EXERCISE ▸ Reproduce exactly, from the data that follows, the line with "TbZn2Pt5 (I4/mmm): 1.02", the line with "P2CO6 (P-31m): 0.74", and every line that lies between them.

TASK INPUT ▸
- - - - - - -

Estimates, from a fitted model

ML-estimated lattice constant c [nm]:
tetragonal CoAgS2 (I-42d, #122): 1.31
hexagonal Ta2CSe (P63/mmc, #194): 1.37
Sr2RuIn4 (P4/nmm): 1.03
rhombohedral Sr3FeRhO6 (R-3c, #167): 1.08
TbZn2Pt5 (I4/mmm): 1.02
tetragonal Ni2MnIn0.81Fe0.19 (I4/mmm, #139): 0.64
tetragonal ScZnPO (P4/nmm, #129): 2.01
NaNd3GeS7 (P63): 0.61
tetragonal MgSmGaSe4 (I4/mmm, #139): 1.02
hexagonal Rb6BeTe4 (P63mc, #186): 0.95
tetragonal EuZn2Se2 (P4/nmm, #129): 0.98
trigonal B2O2.7S0.3 (P3121, #152): 0.82
rhombohedral Li0.98Na0.02NiO2 (R-3m, #166): 1.68
hexagonal DyVAlC (P63/mmc, #194): 1.26
Nd0.04Zr1.96Sb (I4/mmm): 1.02
hexagonal Cd0.9Au0.1 (P63/mmc, #194): 0.434
CoPrIn5 (P4/mmm): 0.72
hexagonal Ba5Er2ZrGa2O13 (P63/mmc, #194): 1.31
hexagonal Ho6NiGe2 (P-62m, #189): 0.488
tetragonal ZnLiAsSe4 (I-4, #82): 1.03
rhombohedral strontium hexafluorosilicate (R-3, #148): 1.20
P2CO6 (P-31m): 0.74
Y1.96La0.04Be2GeO7 (P-421m): 0.496
Sc3Sn3Au7 (P63/m): 0.55
tetragonal CeV2Fe10 (I4/mmm, #139): 0.51
tetragonal Hf3Mn5B2 (P4/mbm, #127): 0.376
rhombohedral RbMnF6 (R-3, #148): 0.98
RbZnCO3F (P-6c2): 0.96
tetragonal Gd0.79Dy0.21Mn2Ge2 (I4/mmm, #139): 1.09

- - - - - - -

SOLUTION TO THE PROBLEM ▸
TbZn2Pt5 (I4/mmm): 1.02
tetragonal Ni2MnIn0.81Fe0.19 (I4/mmm, #139): 0.64
tetragonal ScZnPO (P4/nmm, #129): 2.01
NaNd3GeS7 (P63): 0.61
tetragonal MgSmGaSe4 (I4/mmm, #139): 1.02
hexagonal Rb6BeTe4 (P63mc, #186): 0.95
tetragonal EuZn2Se2 (P4/nmm, #129): 0.98
trigonal B2O2.7S0.3 (P3121, #152): 0.82
rhombohedral Li0.98Na0.02NiO2 (R-3m, #166): 1.68
hexagonal DyVAlC (P63/mmc, #194): 1.26
Nd0.04Zr1.96Sb (I4/mmm): 1.02
hexagonal Cd0.9Au0.1 (P63/mmc, #194): 0.434
CoPrIn5 (P4/mmm): 0.72
hexagonal Ba5Er2ZrGa2O13 (P63/mmc, #194): 1.31
hexagonal Ho6NiGe2 (P-62m, #189): 0.488
tetragonal ZnLiAsSe4 (I-4, #82): 1.03
rhombohedral strontium hexafluorosilicate (R-3, #148): 1.20
P2CO6 (P-31m): 0.74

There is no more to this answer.